→ **Your assignment**: The output is the lines below from the one with "La beneath, from" through the one with "distance between the", both included, printed exactly and with no other line.

→ **Records to process**:
{"formula": "BaIn2Se4", "sg": "Fddd, no. 70", "case": "antisite Se on the In sublattice (Se_In), site 32h at 0.09 0.3 0.25", "xc": "r²SCAN+rVV10 with HSE06 band edges", "remark": "further charges may be stable", "number of unpaired electrons in the +3 charge state": 0.00, "number of unpaired electrons in the +2 charge state": 1, "number of unpaired electrons in the +1 charge state": 0.00, "number of unpaired electrons in the 0 charge state": 1, "number of unpaired electrons in the -1 charge state": 0.00, "number of unpaired electrons in the -3 charge state": 0.00}
{"formula": "CuInGeSe4", "sg": "I-4, no. 82", "case": "Sn on the In site (Sn_In), in the growth that favours it most", "xc": "r²SCAN+rVV10 with HSE06 band edges", "E_form at the VBM (q = +1) [eV]": -0.26, "E_form at the VBM (q = 0) [eV]": 1.02, "E_form at the VBM (q = -1) [eV]": 2.47}
{"formula": "MgCdTe2", "sg": "Amm2", "case": "(010) surface, ending in half a plane of CdTe over MgTe, from the bulk band edges", "xc": "r²SCAN+rVV10", "CBM depth below vacuum [eV]": 3.29}
{"formula": "CaWO4", "sg": "I41/a, no. 88", "case": "(001) face, terminated by 2 O, with CaW beneath, from the bulk band edges", "xc": "r2SCAN", "ionization potential [eV]": 7.92}
{"formula": "CuAl2-type FeSn2", "case": "(110) face, terminated by half a plane of Sn, with Sn beneath", "xc": "r2SCAN", "site-projected magnetic moment of the outermost Fe atoms [μ_B]": 2.73}
{"formula": "cation-ordered rock-salt Li3NbO4", "case": "Co on the Li site (Co_Li)", "xc": "r²SCAN with HSE06 band edges", "remark": "further charges may be stable", "transition level ε(+/0) measured from the VBM [eV]": 3.60, "donor ionization energy (+/0) [eV]": 1.91}
{"formula": "V3C2", "sg": "R-3c, no. 167", "case": "(0001) face, C-terminated, with 3 V beneath", "xc": "r2SCAN", "mean in-plane tensile surface stress [N/m]": -0.6}
{"formula": "Ba2Si5N8", "sg": "Pmn21, no. 31", "case": "H interstitial defect (H_i), in the growth that favours it most", "xc": "r²SCAN with HSE06 band edges", "E_form at the VBM (q = +1) [eV]": -0.43, "E_form at the VBM (q = 0) [eV]": 3.04, "E_form at the VBM (q = -1) [eV]": 4.81}
{"formula": "MnF4", "sg": "Cmce, no. 64", "xc": "r²SCAN+U+rVV10", "theoretical monolayer bandgap Eg [eV]": 1.47, "theoretical Eg,dir (monolayer) [eV]": 1.65}
{"formula": "Na2S2O3", "sg": "P21/c", "case": "S vacancy, site 4e at 0.29 0.1 0.48", "xc": "r²SCAN with HSE06 band edges", "number of unpaired electrons in the +1 charge state": 1, "number of unpaired electrons in the 0 charge state": 0.00, "number of unpaired electrons in the -1 charge state": 1, "number of unpaired electrons in the -2 charge state": 0.00}
{"formula": "BaLa2ZnO5", "sg": "I4/mcm, no. 140", "case": "(101) face, terminated by half a plane of O, with La beneath, from the bulk band edges", "xc": "HSE06", "CBM depth below vacuum [eV]": 1.31}
{"formula": "monoclinic HfO2", "case": "complex formed by Sn on the Hf site and an O interstitial (Sn_Hf–O_i)", "xc": "HSE06", "binding energy for Fermi level at the host's own trapped hole's level (> 0 is attractive) [eV]": 0.07, "binding energy for Fermi energy at mid-gap (> 0 is attractive) [eV]": 0.06, "binding energy for neutral defects (> 0 is attractive) [eV]": -0.02}
{"formula": "anatase TiO2", "case": "complex formed by Y on the Ti site and a H interstitial defect (Y_Ti–H_i)", "xc": "r2SCAN", "transition level ε(+/0) measured from the VBM [eV]": 0.17}
{"formula": "Ca2LaZn2Ge2", "sg": "R-3m, no. 166", "xc": "r²SCAN+rVV10", "exfoliation energy [meV Å⁻²]": 63.6, "energy per atom required to isolate a layer from the bulk [meV atom⁻¹]": 140, "E_exf (lower-energy stacking) [meV Å⁻²]": 64.1, "single-layer electronic density of states at the Fermi energy [per eV per atom]": 0.71, "monolayer work function [eV]": 3.35}
{"formula": "AlPoBr", "sg": "P21/c, no. 14", "xc": "r²SCAN+rVV10", "vertical distance between the top and bottom atoms of a layer [Å]": 4.53, "bulk interlayer spacing [Å]": 6.78, "distance of closest approach between atoms of different layers [Å]": 3.97}
{"formula": "BaMo4O8(PO4)2", "sg": "I-42m", "case": "Nb on Mo's site", "xc": "r²SCAN with HSE06 band edges", "transition level ε(+/0) measured from the VBM [eV]": 0.99, "donor ionization energy (+/0) [eV]": 2.23, "acceptor ionization energy (0/−) [eV]": 2.24, "transition level ε(0/−) measured down from the CBM [eV]": 0.98}
{"formula": "RbCrO3Cl", "sg": "P21/c, no. 14", "case": "(10-1) face, Cl-terminated, with half a plane of O and CrO beneath, from the bulk band edges", "xc": "HSE06", "CBM depth below vacuum [eV]": 4.36}
{"formula": "AgCd2GaSe4", "sg": "I-42m, no. 121", "case": "Mg on the Ga site (Mg_Ga)", "xc": "r²SCAN+rVV10 with HSE06 band edges", "remark": "further charges may be stable", "acceptor ionization energy (0/−) [eV]": 0.32, "transition level ε(0/−) measured down from the CBM [eV]": 1.13}
{"formula": "Ba2InSn", "sg": "P21/m, no. 11", "case": "(100) face, In-terminated, with Ba beneath, from the bulk band edges", "xc": "r2SCAN", "ionization potential [eV]": 3.17}
{"formula": "SrGa2O4", "sg": "P21/c, no. 14", "case": "Li on the Sr site (Li_Sr), site 4e at 0.46 0.74 0.15", "xc": "r²SCAN with HSE06 band edges", "number of unpaired electrons in the +2 charge state": 1, "number of unpaired electrons in the +1 charge state": 0.00, "number of unpaired electrons in the 0 charge state": 1, "number of unpaired electrons in the -1 charge state": 0.00}
{"formula": "Sc2Pt3Si2", "sg": "Pbam", "case": "Pt and Si on each other's sites, charge: 0", "xc": "r2SCAN", "energy cost of swapping two nearby atoms [eV]": 2.41}
{"formula": "Pd8Te", "sg": "I4/mmm, no. 139", "case": "dilute-limit Mn incorporation", "xc": "r2SCAN", "remark": "it replaces Te", "solution energy at the solubility limit [eV]": -0.11, "volume change [Å³ per solute atom]": -6.0, "solute magnetic moment [μ_B]": 4.3}
{"formula": "La2MgTiO6", "sg": "P21/c, no. 14", "case": "Zr on the La site (Zr_La)", "xc": "DD-RSH-CAM", "remark": "further charges may be stable", "transition level ε(+/0) measured from the VBM [eV]": 4.28, "donor ionization energy (+/0) [eV]": 1.96}
{"formula": "Nb5Te4", "sg": "I4/m, no. 87", "case": "dilute-limit Ta incorporation", "xc": "r2SCAN", "remark": "it replaces Nb; with a chemical potential of 0.0 eV for the replaced atom", "enthalpy of solution from the pure element [eV]": 0.21}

First-principles data

At the DFT-PBEsol level, ordered W<sub>0.5</sub>Mo<sub>0.5</sub>Si<sub>2</sub> (space group #123) shows a resistivity times mean free path, ρλ (along c) of 41.76 10⁻¹⁶ Ω m². At the DFT-r2SCAN level, HfZn<sub>2</sub> (space group #164) shows a resistivity times mean free path, ρλ (along c) of 26.67 10⁻¹⁶ Ω m². At the DFT-PBEsol level, Ir<sub>3</sub>MgZr<sub>2</sub> (space group #123) shows a resistivity times mean free path, ρλ (along c) of 58.15 10⁻¹⁶ Ω m². At the DFT-r2SCAN level, Hf<sub>2</sub>RhTa<sub>3</sub> (space group #166) shows a resistivity times mean free path, ρλ (along c) of 16.41 10⁻¹⁶ Ω m². At the DFT-r2SCAN level, Al<sub>2</sub>Sc<sub>3</sub>Zn (space group #123) shows a resistivity times mean free path, ρλ (along c) of 28.23 10⁻¹⁶ Ω m². According to DFT-r2SCAN, AlCo<sub>2</sub>Ge<sub>2</sub> (space group #164) (same cell size and shape as Co<sub>2</sub>AlSi<sub>2</sub>) has a resistivity times mean free path, ρλ (along c) of 21.70 10⁻¹⁶ Ω m². According to DFT-PBEsol, PtZnSi (space group P4/nmm) has a resistivity times mean free path, ρλ (along c) of 12.83 10⁻¹⁶ Ω m². According to DFT-PBEsol, IrRuSi<sub>2</sub>Zr (space group #119) (same cell size and shape as ZrRuCoSi<sub>2</sub>) has a resistivity times mean free path, ρλ (along c) of 7.877 10⁻¹⁶ Ω m². At the DFT-r2SCAN level, MgYCu2Si2 (space group P-3m1) (on the lattice of MgYPt2Si2) shows a resistivity times mean free path, ρλ (along c) of 11.70 10⁻¹⁶ Ω m². According to DFT-r2SCAN, HfP<sub>2</sub>Si<sub>2</sub>Ta (space group #99) has a resistivity times mean free path, ρλ (along c) of 57.98 10⁻¹⁶ Ω m². According to DFT-PBEsol, Mg3AuZn2 (space group P4/mmm) has a resistivity times mean free path, ρλ (along c) of 10.04 10⁻¹⁶ Ω m². At the DFT-PBEsol level, P<sub>3</sub>Ta<sub>2</sub> (space group #187) (remark: doubtful) shows a resistivity times mean free path, ρλ (along c) of 26.51 10⁻¹⁶ Ω m². At the DFT-r2SCAN level, CaAl2SiSn (space group P3m1) shows a resistivity times mean free path, ρλ (along c) of 133.2 10⁻¹⁶ Ω m². At the DFT-r2SCAN level, AlIr (space group #156) shows a resistivity times mean free path, ρλ (along c) of 18.26 10⁻¹⁶ Ω m². According to DFT-PBEsol, AgGeY (space group #186) has a resistivity times mean free path, ρλ (along c) of 126.0 10⁻¹⁶ Ω m². At the DFT-PBEsol level, Zr2SiP3 (space group P-4m2) shows a resistivity times mean free path, ρλ (along c) of 78.86 10⁻¹⁶ Ω m². According to DFT-r2SCAN, In<sub>2</sub>Pd<sub>3</sub> (space group #164) has a resistivity times mean free path, ρλ (along c) of 11.69 10⁻¹⁶ Ω m². At the DFT-PBEsol level, InPtRhTi (space group #119) shows a resistivity times mean free path, ρλ (along c) of 18.53 10⁻¹⁶ Ω m², a Poisson's ratio (Hill average) of 0.336, a longitudinal speed of sound in a polycrystal of 4.927 km/s, a transverse speed of sound in a polycrystal of 2.448 km/s and an elastic Debye temperature of 327.5 K. According to DFT-r2SCAN, Al<sub>3</sub>IrNiRu (space group #156) (same cell size and shape as RuCoNiAl<sub>3</sub>) has a resistivity times mean free path, ρλ (along c) of 15.23 10⁻¹⁶ Ω m². At the DFT-r2SCAN level, Ba<sub>3</sub>InO (space group #221) (biaxially strained by +1% in the (001) plane) shows a resistivity times mean free path, ρλ (along c) of 16.59 10⁻¹⁶ Ω m², an energy relative to the unstrained cell of 1.122 meV/atom and a mean in-plane stress, positive in tension of 0.500 GPa. At the DFT-r2SCAN level, ThCr2Si2-type As<sub>2</sub>BaRu<sub>2</sub> (space group #139) shows a resistivity times mean free path, ρλ (along c) of 38.07 10⁻¹⁶ Ω m². According to DFT-r2SCAN, TaZr<sub>2</sub> (space group #139) has a resistivity times mean free path, ρλ (along c) of 7.951 10⁻¹⁶ Ω m². According to DFT-PBEsol, C<sub>2</sub>Hf<sub>3</sub> (space group #160) has a resistivity times mean free path, ρλ (along c) of 30.66 10⁻¹⁶ Ω m². At the DFT-PBEsol level, AlCuLaSi<sub>2</sub> (space group #107) (same cell size and shape as LaPtAlSi<sub>2</sub>) shows a resistivity times mean free path, ρλ (along c) of 44.23 10⁻¹⁶ Ω m².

→ **Exercise result**:
{"formula": "BaLa2ZnO5", "sg": "I4/mcm, no. 140", "case": "(101) face, terminated by half a plane of O, with La beneath, from the bulk band edges", "xc": "HSE06", "CBM depth below vacuum [eV]": 1.31}
{"formula": "monoclinic HfO2", "case": "complex formed by Sn on the Hf site and an O interstitial (Sn_Hf–O_i)", "xc": "HSE06", "binding energy for Fermi level at the host's own trapped hole's level (> 0 is attractive) [eV]": 0.07, "binding energy for Fermi energy at mid-gap (> 0 is attractive) [eV]": 0.06, "binding energy for neutral defects (> 0 is attractive) [eV]": -0.02}
{"formula": "anatase TiO2", "case": "complex formed by Y on the Ti site and a H interstitial defect (Y_Ti–H_i)", "xc": "r2SCAN", "transition level ε(+/0) measured from the VBM [eV]": 0.17}
{"formula": "Ca2LaZn2Ge2", "sg": "R-3m, no. 166", "xc": "r²SCAN+rVV10", "exfoliation energy [meV Å⁻²]": 63.6, "energy per atom required to isolate a layer from the bulk [meV atom⁻¹]": 140, "E_exf (lower-energy stacking) [meV Å⁻²]": 64.1, "single-layer electronic density of states at the Fermi energy [per eV per atom]": 0.71, "monolayer work function [eV]": 3.35}
{"formula": "AlPoBr", "sg": "P21/c, no. 14", "xc": "r²SCAN+rVV10", "vertical distance between the top and bottom atoms of a layer [Å]": 4.53, "bulk interlayer spacing [Å]": 6.78, "distance of closest approach between atoms of different layers [Å]": 3.97}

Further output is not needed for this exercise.